_WHAT IS EXPECTED_. Across all of the records below, determine the number of lines containing the string "shift"; reply with that number only.

□ □ □ □

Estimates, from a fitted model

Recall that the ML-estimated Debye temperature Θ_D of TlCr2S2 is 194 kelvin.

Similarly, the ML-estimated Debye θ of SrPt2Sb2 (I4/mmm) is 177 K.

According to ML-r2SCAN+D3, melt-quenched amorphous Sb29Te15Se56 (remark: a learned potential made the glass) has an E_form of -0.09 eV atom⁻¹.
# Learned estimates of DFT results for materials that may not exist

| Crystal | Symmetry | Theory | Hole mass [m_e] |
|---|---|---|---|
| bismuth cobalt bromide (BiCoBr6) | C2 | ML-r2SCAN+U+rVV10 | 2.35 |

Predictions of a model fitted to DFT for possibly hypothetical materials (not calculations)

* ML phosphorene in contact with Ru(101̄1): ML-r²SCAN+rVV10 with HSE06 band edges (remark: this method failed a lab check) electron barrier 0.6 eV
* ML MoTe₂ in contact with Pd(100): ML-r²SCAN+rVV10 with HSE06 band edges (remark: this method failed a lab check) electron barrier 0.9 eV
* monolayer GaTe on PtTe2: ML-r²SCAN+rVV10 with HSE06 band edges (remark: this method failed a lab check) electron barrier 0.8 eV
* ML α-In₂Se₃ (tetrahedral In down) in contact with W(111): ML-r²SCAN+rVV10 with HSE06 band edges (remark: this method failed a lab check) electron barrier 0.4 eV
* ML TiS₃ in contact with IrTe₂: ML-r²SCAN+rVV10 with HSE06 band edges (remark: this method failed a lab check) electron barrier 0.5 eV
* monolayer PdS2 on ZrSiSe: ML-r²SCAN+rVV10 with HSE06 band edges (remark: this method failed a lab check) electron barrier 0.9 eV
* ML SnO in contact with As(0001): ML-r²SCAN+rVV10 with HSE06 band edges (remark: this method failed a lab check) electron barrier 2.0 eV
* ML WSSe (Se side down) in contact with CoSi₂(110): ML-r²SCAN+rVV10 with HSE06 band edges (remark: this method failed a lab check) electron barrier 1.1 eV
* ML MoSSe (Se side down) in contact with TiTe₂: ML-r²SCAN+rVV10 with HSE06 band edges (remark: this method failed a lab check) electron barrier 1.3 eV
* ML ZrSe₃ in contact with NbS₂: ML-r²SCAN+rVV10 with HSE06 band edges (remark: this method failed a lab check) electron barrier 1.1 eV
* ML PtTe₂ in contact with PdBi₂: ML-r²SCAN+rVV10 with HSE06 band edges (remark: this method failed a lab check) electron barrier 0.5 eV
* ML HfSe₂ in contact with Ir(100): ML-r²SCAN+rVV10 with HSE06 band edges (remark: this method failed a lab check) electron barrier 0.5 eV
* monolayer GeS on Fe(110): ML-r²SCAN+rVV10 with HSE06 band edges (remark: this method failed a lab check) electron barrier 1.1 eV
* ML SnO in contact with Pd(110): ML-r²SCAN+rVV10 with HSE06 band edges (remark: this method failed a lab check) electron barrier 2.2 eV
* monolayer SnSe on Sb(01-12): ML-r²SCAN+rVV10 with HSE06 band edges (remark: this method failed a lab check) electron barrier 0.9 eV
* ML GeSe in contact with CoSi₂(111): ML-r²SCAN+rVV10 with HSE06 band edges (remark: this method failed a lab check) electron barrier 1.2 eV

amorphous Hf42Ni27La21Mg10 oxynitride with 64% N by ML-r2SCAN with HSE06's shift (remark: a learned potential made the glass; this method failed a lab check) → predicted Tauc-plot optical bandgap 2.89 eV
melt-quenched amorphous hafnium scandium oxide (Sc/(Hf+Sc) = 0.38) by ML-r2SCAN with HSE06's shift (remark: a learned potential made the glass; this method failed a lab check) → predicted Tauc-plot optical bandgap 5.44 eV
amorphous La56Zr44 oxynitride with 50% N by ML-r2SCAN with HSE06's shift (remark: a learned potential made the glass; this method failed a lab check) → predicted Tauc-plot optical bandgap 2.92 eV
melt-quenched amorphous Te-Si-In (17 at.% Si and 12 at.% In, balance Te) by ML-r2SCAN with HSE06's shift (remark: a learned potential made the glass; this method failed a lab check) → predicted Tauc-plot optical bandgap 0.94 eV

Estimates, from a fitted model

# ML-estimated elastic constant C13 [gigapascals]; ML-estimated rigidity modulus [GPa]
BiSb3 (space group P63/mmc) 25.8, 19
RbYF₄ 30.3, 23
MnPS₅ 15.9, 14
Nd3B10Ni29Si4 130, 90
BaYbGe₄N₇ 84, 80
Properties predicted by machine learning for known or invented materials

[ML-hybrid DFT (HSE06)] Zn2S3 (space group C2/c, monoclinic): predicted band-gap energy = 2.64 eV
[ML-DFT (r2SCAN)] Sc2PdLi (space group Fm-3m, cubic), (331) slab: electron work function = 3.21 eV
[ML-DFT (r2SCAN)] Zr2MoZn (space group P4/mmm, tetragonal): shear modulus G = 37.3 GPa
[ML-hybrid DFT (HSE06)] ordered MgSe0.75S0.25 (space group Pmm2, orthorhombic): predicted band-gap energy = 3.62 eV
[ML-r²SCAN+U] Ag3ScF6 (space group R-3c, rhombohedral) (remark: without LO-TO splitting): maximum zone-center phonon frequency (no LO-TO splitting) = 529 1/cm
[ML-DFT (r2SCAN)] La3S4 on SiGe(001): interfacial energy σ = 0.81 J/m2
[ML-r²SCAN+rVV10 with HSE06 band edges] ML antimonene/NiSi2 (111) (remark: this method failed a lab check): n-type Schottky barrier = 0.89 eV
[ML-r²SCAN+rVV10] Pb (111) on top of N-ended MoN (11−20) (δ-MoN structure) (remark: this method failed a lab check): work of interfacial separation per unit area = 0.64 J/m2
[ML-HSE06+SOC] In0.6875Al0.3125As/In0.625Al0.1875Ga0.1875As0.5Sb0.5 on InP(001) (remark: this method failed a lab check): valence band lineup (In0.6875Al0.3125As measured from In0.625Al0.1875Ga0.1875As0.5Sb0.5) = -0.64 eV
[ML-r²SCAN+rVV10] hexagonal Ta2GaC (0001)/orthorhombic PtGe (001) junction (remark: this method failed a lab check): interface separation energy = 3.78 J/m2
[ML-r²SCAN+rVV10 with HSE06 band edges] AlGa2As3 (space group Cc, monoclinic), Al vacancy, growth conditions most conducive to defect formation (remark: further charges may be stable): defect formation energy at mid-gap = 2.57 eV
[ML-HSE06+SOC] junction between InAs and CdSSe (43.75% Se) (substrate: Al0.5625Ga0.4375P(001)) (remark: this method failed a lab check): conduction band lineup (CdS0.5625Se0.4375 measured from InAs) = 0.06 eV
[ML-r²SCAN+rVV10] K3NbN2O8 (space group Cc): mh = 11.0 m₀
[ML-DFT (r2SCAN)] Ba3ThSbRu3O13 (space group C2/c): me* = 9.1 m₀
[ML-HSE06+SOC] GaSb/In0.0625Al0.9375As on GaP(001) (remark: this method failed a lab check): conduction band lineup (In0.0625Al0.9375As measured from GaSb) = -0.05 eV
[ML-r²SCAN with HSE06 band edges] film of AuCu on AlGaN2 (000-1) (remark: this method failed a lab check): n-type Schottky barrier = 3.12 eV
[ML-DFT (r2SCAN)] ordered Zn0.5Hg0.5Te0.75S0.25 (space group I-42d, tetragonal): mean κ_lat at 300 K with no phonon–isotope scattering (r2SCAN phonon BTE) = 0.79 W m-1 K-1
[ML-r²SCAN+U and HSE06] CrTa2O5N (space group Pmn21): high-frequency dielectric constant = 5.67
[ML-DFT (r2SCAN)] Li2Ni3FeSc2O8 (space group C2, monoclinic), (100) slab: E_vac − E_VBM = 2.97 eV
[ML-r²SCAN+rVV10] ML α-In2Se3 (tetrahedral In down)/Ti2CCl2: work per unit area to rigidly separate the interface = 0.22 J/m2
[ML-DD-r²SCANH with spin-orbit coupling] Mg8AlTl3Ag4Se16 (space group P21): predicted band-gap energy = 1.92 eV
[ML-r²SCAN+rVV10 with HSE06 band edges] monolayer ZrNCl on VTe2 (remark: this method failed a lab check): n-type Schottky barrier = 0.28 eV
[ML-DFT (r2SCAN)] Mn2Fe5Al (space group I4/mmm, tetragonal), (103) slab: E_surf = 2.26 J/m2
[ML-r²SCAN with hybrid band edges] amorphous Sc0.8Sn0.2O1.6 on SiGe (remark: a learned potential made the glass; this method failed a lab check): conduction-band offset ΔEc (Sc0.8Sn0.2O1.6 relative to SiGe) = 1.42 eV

□ □ □ □

_TASK OUTPUT_. 4